* _Aim of the task_
Could you return, exactly as written, only the lines from the one holding "Al1 As1 Bi1" through the final line of the records below?

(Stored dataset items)
Formula  Space group  Functional  Result
C14H14N4O4  P-1  r2SCAN+rVV10  C11 46.4 GPa; C12 25.9 GPa; C13 22.1 GPa; C22 30.7 GPa; C23 15.7 GPa; C33 21.7 GPa
Ce2Pd4In5  P2_1/m  r²SCAN  ΔEf -0.72 eV/atom
Cs3Sn2I9  P-3m1  r2SCAN+rVV10  calculated bandgap 0.00 eV
Mo8Mn  I4/mmm  r²SCAN  plasma energy 3.76 eV; RMS Fermi velocity 3.59 ×10⁵ m/s; bulk resistivity × electron mean free path 14.7 ×10⁻¹⁶ Ω m²; lowest Drude plasma frequency 3.50 eV; largest principal plasma frequency 4.22 eV; product of resistivity and electron mean free path along the most favourable axis 11.7 ×10⁻¹⁶ Ω m²
Nb5W4Rh  P4/mmm  r²SCAN  C11 373 GPa; C12 191 GPa; C13 164 GPa; C33 381 GPa; C44 54.0 GPa; C66 66.5 GPa
RbK2Gd(AsO4)2  P-3m1  r²SCAN  K quadrupolar coupling magnitude 0.981 MHz; highest NQR transition frequency for K 0.491 MHz; zz component of the Gd electric-field-gradient tensor in its principal axis system 1.84 ×10²¹ V/m²; (Vxx − Vyy)/Vzz at the Gd site 0.00; Gd quadrupolar coupling magnitude 56.6 MHz; highest NQR transition frequency for Gd 28.3 MHz
Cs2PdH4F10  P2_1/c  r²SCAN  electron DOS mass mde 7.1 mₑ; effective conduction band density of states (300 K) 4.8e+20 cm⁻³; energy distance from the lowest conduction band to the next 0.03 eV; valence-band density-of-states effective mass 27 mₑ; effective density of states in the valence band at 300 K 3.4e+21 cm⁻³; energy spacing of the two uppermost valence bands 0.00 eV
SrMg3(CO3)4  R32  r2SCAN shifted to the HSE06 gap  absorption threshold for vertical transitions at α = 1 μm⁻¹ 7.22 eV; calculated blueshift of the absorption onset from the bandgap 0.27 eV; absorption threshold for vertical transitions at α = 10 μm⁻¹ 8.25 eV; direct contribution to the absorption coefficient at 589 nm 0.00 per μm; ideal solar cell efficiency η (thickness L = 0.5 μm, direct absorption) 0.0 %
Sc4HfPt5  P4/mmm  r²SCAN  volume per atom 17.9 Å³ per atom
Hf2ZrMo  P4/mmm  r²SCAN  volume per atom 20.6 Å³ per atom
MgTiPd2Sb2  I-42d  r2SCAN + spin-orbit coupling  valence-band split-off energy 0.12 eV; valence-band spin splitting 0.00 meV; VB spin-splitting coefficient α 0.06 eV Å; magnitude of the conduction-band spin splitting 0.00 meV
LiPbUS4  Imma  r²SCAN  6s-projected electron count per Pb site in the occupied bands 1.9; occupied Pb 6s band center relative to the valence band maximum -6.76 eV; 6p-projected electron count per Pb site in the occupied bands 1.4; 6d-projected electron count per U site in the occupied bands 2.6; 5f-projected electron count per U site in the occupied bands 2.8; occupied U 5f band center relative to the valence band maximum -1.04 eV
Zr2NiCu3Si4  P-4m2  r²SCAN  N(EF) 0.24 per eV per atom
Pd4GaSn  Pnma  r²SCAN  (ρλ)_max (worst transport axis) 18.1 ×10⁻¹⁶ Ω m²
TlNiPuF6  P-31c  r2SCAN+U  volume per atom 18.7 Å³ per atom
Y2MgAg  P4/mmm  r²SCAN  shear modulus G 25.4 GPa; elastic modulus 65.8 GPa; Poisson's ratio 0.29; density 5.02 g/cm3; incompressibility K 51.8 GPa; elastic anisotropy index Aᵁ 0.97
Calculated properties

We ran r2SCAN on Sn substituting for P (site 2 of 2) in In3PSb2 (P3m1) (1 in 6) (remark: doubtful: the moment doesn't fit the electron count, so bands are partly filled on this k-mesh) and found that its net spin moment of the cell is 0.556 μB and its largest spin moment on one atom is 0.076 μB.

We ran PBEsol+SOC on a Ti-for-Mg substitution in magnesium orthogermanate (Mg2GeO4) (#141) (1-in-8 replacement) (remark: doubtful: the moment doesn't fit the electron count, so bands are partly filled on this k-mesh) and found that its net spin moment of the cell is 1.208 μB, its largest spin moment on one atom is 1.007 μB and its largest orbital moment on one atom, in size is 0.027 μB.

We ran r2SCAN on a neutral I interstitial in AcHgIO6 (#149) (cell size N_atoms = 27) and found that its net spin moment of the cell is 1 μB and its largest spin moment on one atom is 0.485 μB.

We ran PBE0 on Fe3H2Na3O22Se6 (#1) (two solute atoms near each other) and found that its net spin moment of the cell is 13 μB and its largest spin moment on one atom is 4.177 μB.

Simulation summary

Calculations on ordered CdSe<sub>0.2</sub>S<sub>0.8</sub> (No. 36) with DD-RSH-CAM with spin-orbit coupling yield a calculated bandgap of 2.6 eV.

Computed values

Crystal; Space group; Case; Method; Remark; Result; observed
Hf1 Pt2 Se5 Te1; Cm, No. 8; -; PET-OMat-S (machine-learned potential); doubtful: it relaxed to a cell whose proportions differ from the given one's by over 8%; lowest ω_opt(Γ) (< 0 if imaginary) 44.71 1/cm; -
Pb3S2Se; I4/mmm; I substituting for Se, 1 in 5; r2SCAN+rVV10; -; energy of substitution 0.81 eV; -
rock-salt NaF; Fm3̄m, No. 225; (001) face, 11.7 Å film; HSE06@PBE; -; CBM depth below vacuum 0.94 eV; -
Al1 Cu1 Hf1 O6 Ti1; R3, No. 146; -; DFT (r2SCAN); doubtful: it includes the strain energy of another functional's geometry; alloy formation enthalpy from the R3 parent compounds CuAlTi₂O₆ and CuAlHf₂O₆ 9.882 meV per atom; -
IrO2; -; sheet; DFT (r2SCAN); -; "unit-cell parameter a 3.128 angstrom; distance between the outermost atomic planes 1.805 angstrom"; -
In3Ga3S2Se4; Cm; sheet, 1 layer; HSE06@PBE; -; CBM depth below vacuum 3.91 eV; -
Co1 Cu1; P6̄m2, No. 187; (112̄0) face, 6.1 Å film; DFT (PBE); -; magnetic moment 0.88 Bohr magnetons per atom; -
ordered GaP₀.₈₇₅As₀.₁₂₅; F4̄3m, No. 216; Si_P (site 2 of 2), 7.14% Si; DFT (PBEsol); doubtful; "total spin magnetic moment of the cell 0.002 Bohr magnetons; max. atomic spin moment ms 0.000 Bohr magnetons"; -
SnGeSe2; Pmc21; -; rev-vdW-DF2; -; theoretical bandgap energy 0.62 eV; -
Hf1 Se6 Ti1 Zr1; P3m1, No. 156; V_Se⁰ (site 6 of 6), 36-atom cell, from the pure elements; PBE+D3(BJ); -; formation enthalpy 2.76 eV; -
Te2GeO6; P21/c; (010) surface, 10.3 Å film; SevenNet-0 (machine-learned potential); -; surface energy σ 0.64 J m-2; -
Co6 Mo1 Ta1; P4/mmm, No. 123; Nb_Mo, 1 in 4; DFT (PBE); -; "electronic DOS in a window of about ±0.4 eV centered on the Fermi energy 0.991 states/eV per atom; near-EF spin polarization -0.92 %; total spin magnetic moment of the cell 0.786 Bohr magnetons; max. atomic spin moment ms 0.054 Bohr magnetons"; -
Al2 Bi2 Cl8 Cu2 S3; P6₃/m, No. 176; 2D form, 2 layers; PBE+D3(BJ); -; CBM depth below vacuum 4.91 eV; -
Cd1 Mn1 Te2; P3̄m1, No. 164; (112̄0) face, 4.1 Å film; DFT (PBEsol); -; ionization potential 5.11 eV; -
Al1 As1 Bi1 In1; R3m, No. 160; (112̄0) face, 15.6 Å film; DFT (r2SCAN); -; surface energy σ 0.49 J m-2; -
Al2 Lu1 O6 Sc1; P3̄m1, No. 164; N_O (site 1 of 3), 1 in 18; DFT (r2SCAN); -; energy of substitution 6.10 eV; -
In3 Te4; R3̄m, No. 166; -; DFT-LDA; -; average volume per atom 29.6 A^3/atom; -
In1 Sb1 Se1 Te2; R3m, No. 160; -; LDA+SOC; -; theoretical HOMO-LUMO gap 0.000 eV; -
Ag3 Al1; Pmmn, No. 59; (100) face, 4.6 Å film; DFT-LDA; doubtful; electronic DOS in a window of about ±0.2 eV centered on the Fermi energy 0.464 states/eV per atom; -
Ge2 Sn1; P3m1, No. 156; (112̄0) face, 8.5 Å film, hydrogen-capped; DFT (PBEsol); -; excess energy per unit surface area vs. the bulk and free H₂ molecules 0.353 J m-2; -
fluorite-type CoSi₂; -; (110) face, 11.3 Å film; DFT (PBE); -; work function 4.93 eV; CoSi2 (Fm-3m): work function 4.55 eV (polycrystal)
C1 Si3; R3̄m, No. 166; -; AM05; -; electronic DOS in a window of about ±0.4 eV centered on the Fermi energy 0.171 states/eV per atom; -
ordered Mg₂Ge₀.₅Si₀.₅O₄; P3m1, No. 156; V_O⁰ (site 1 of 4), 28-atom cell, from the pure elements; MACE-MPA-0 (machine-learned potential); -; formation enthalpy 4.48 eV; -
Sr2RuFeO6; Fm-3m; -; TPSS; "not the ground state; doubtful"; "electronic DOS in a window of about ±0.4 eV centered on the Fermi energy 0.669 states/eV per atom; near-EF spin polarization 35.90 %; max. atomic spin moment ms 1.604 Bohr magnetons"; -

* _Response to this exercise_
Al1 As1 Bi1 In1; R3m, No. 160; (112̄0) face, 15.6 Å film; DFT (r2SCAN); -; surface energy σ 0.49 J m-2; -
Al2 Lu1 O6 Sc1; P3̄m1, No. 164; N_O (site 1 of 3), 1 in 18; DFT (r2SCAN); -; energy of substitution 6.10 eV; -
In3 Te4; R3̄m, No. 166; -; DFT-LDA; -; average volume per atom 29.6 A^3/atom; -
In1 Sb1 Se1 Te2; R3m, No. 160; -; LDA+SOC; -; theoretical HOMO-LUMO gap 0.000 eV; -
Ag3 Al1; Pmmn, No. 59; (100) face, 4.6 Å film; DFT-LDA; doubtful; electronic DOS in a window of about ±0.2 eV centered on the Fermi energy 0.464 states/eV per atom; -
Ge2 Sn1; P3m1, No. 156; (112̄0) face, 8.5 Å film, hydrogen-capped; DFT (PBEsol); -; excess energy per unit surface area vs. the bulk and free H₂ molecules 0.353 J m-2; -
fluorite-type CoSi₂; -; (110) face, 11.3 Å film; DFT (PBE); -; work function 4.93 eV; CoSi2 (Fm-3m): work function 4.55 eV (polycrystal)
C1 Si3; R3̄m, No. 166; -; AM05; -; electronic DOS in a window of about ±0.4 eV centered on the Fermi energy 0.171 states/eV per atom; -
ordered Mg₂Ge₀.₅Si₀.₅O₄; P3m1, No. 156; V_O⁰ (site 1 of 4), 28-atom cell, from the pure elements; MACE-MPA-0 (machine-learned potential); -; formation enthalpy 4.48 eV; -
Sr2RuFeO6; Fm-3m; -; TPSS; "not the ground state; doubtful"; "electronic DOS in a window of about ±0.4 eV centered on the Fermi energy 0.669 states/eV per atom; near-EF spin polarization 35.90 %; max. atomic spin moment ms 1.604 Bohr magnetons"; -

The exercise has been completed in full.